• **Description of the task**:
Only those lines in the data below from the line containing "A: The harm. freq. is 3501 cm^-1." through the line containing "Answer: log10 of", both included, should be restated word for word.

• **Given data**:
* * *

Calculated properties

Q: What does rev-vdW-DF2 give for AlF2(ads) → AlF(ads) + F(ads) on the Ru(0001) surface (remark: this method missed its lab check)?
A: The forward barrier Ea,fwd, referenced to the adsorbed reactant is 0.97 eV.

Q: What does HSE06+rVV10 on r2SCAN+rVV10 geometries give for Mo single atom + V_Se(top) + V_Se(bottom), same column, in free-standing 1H-MoSe2 monolayer (remark: the same calculation in r2SCAN+rVV10 missed its lab check)?
A: The binding energy at the most stable site, relative to the free atom (positive = bound) is 4.03 eV, the energy of the transition state for crossing the sheet, with the free atom as zero is -2.41 eV, the ΔE_min (ref. adatom on pristine sheet) is -3.02 eV and the ETS for penetration vs. adatom on the pristine sheet is -1.40 eV.

Task: estimate the HSE result for H interstitial in amorphous In-Ga-Zn-O (In:Ga:Zn = 3:2:1) (average of all samples) (remark: a learned potential made the glass; not checked against measurements; the RPA puts such levels lower in energy; some of its traps are shallow in r2SCAN, and may ionise in a larger cell).
Answer: energy of the conduction band minimum relative to the (+1/-1) transition level, between each charge state's most favourable site -0.61 eV

Q: What does optB86b-vdW on r2SCAN geometries give for dissolved Co in NbC [Fm-3m] (rich limits set by the pure elements or spontaneous vacancies, ignoring other compounds) (remark: the same calculation in r2SCAN missed its lab check; this route is in doubt)?
A: The Q (V_Nb mechanism, equilibrium, Nb-rich, from the most stable site) is 7.56 eV, the equilibrium Ea for C-vacancy-assisted diffusion from the ground-state site, Nb-rich is 2.37 eV, the equilibrium Ea for Nb-vacancy-assisted diffusion from the ground-state site, C-rich is 7.19 eV and the Q (V_C mechanism, equilibrium, C-rich, from the most stable site) is 2.49 eV.

Q: What does r2SCAN+rVV10 give for the reaction CH3O3S* + H2 → MeSO3H + H* at a full inhibitor layer of methanesulfonic acid (bound by MeSO3H → CH3SO3* + ½ H2; 5.4 per nm²) on clean Cu(111) (1.48 nm² supercell) (remark: this method missed its lab check on layers' densities and losses)?
A: The activation barrier relative to the adsorbed state is 0.62 eV, the ETS relative to the separated reactants is 0.61 eV, the reaction energy with the products still adsorbed, referenced to the separated reactants is -0.34 eV, the energy of the separated products relative to the separated reactants is 0.74 eV and the ΔE_des (gaseous product) is 1.08 eV.

Q: What does rev-vdW-DF2 give for the band of the O-H stretch of OH bonded to Ge and Hf (one mode per cell) at the reacting site after the step O-H* + HfCl4 → O-HfCl3* + HCl on (2×1)-reconstructed Ge(100) surface with each dimer capped by one OH and one H and all OH on the same side of the row (cell area 1.3 nm²) (remark: the product may have lower forms)?
A: The harm. freq. is 3501 cm^-1.

Task: estimate the ωB97M-V/SMD//B3LYP-D4 with no outer waters result for the ligand substitution [Co(C2H3O2)(H2O)5]⁺ + C2H3O2⁻ → [Co(C2H3O2)2(H2O)4] + H2O in aqueous solution (ligand, in any protonation state: acetate) (remark: this method missed its lab check; the method's mean absolute error on like measurements is 8.1 log units).
Answer: log10 of the stability constant at 25 °C 5.0 and standard Gibbs free energy of reaction at 25 °C -28.4 kJ/mol

Q: What does HSE06 ΔSCF on r2SCAN geometries give for a Zn atom (with a share of the trapped electrons; neighbours O at 1.92, 2.04 and 2.10 Å; nearest metal In at 2.52 Å; 4.68 Å from the defect) at an O vacancy holding one H (charge -1; as H on metal; the missing O was bonded to 1 In, 1 Ga and 2 Zn; nearest metals Ga at 1.5 Å, Zn at 1.9 Å, Zn at 2.6 Å, In at 2.7 Å and Ga at 3.6 Å) in In-Ga-Zn oxide (amorphous, 1:3:2 metal atomic ratio) (remark: not checked against measurements; a learned potential made the glass; it may ionize in a larger cell; metals trap two of the electrons, and in HSE06 such forms are almost never as stable as charge +1; without the cell's charged background, about 0.2 eV higher per unit of positive charge)?
A: The Zn 2p core-level shift (CLS) from the mean Zn binding energy in the pristine film is -0.43 eV.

* * *

• **Response**:
A: The harm. freq. is 3501 cm^-1.

Task: estimate the ωB97M-V/SMD//B3LYP-D4 with no outer waters result for the ligand substitution [Co(C2H3O2)(H2O)5]⁺ + C2H3O2⁻ → [Co(C2H3O2)2(H2O)4] + H2O in aqueous solution (ligand, in any protonation state: acetate) (remark: this method missed its lab check; the method's mean absolute error on like measurements is 8.1 log units).
Answer: log10 of the stability constant at 25 °C 5.0 and standard Gibbs free energy of reaction at 25 °C -28.4 kJ/mol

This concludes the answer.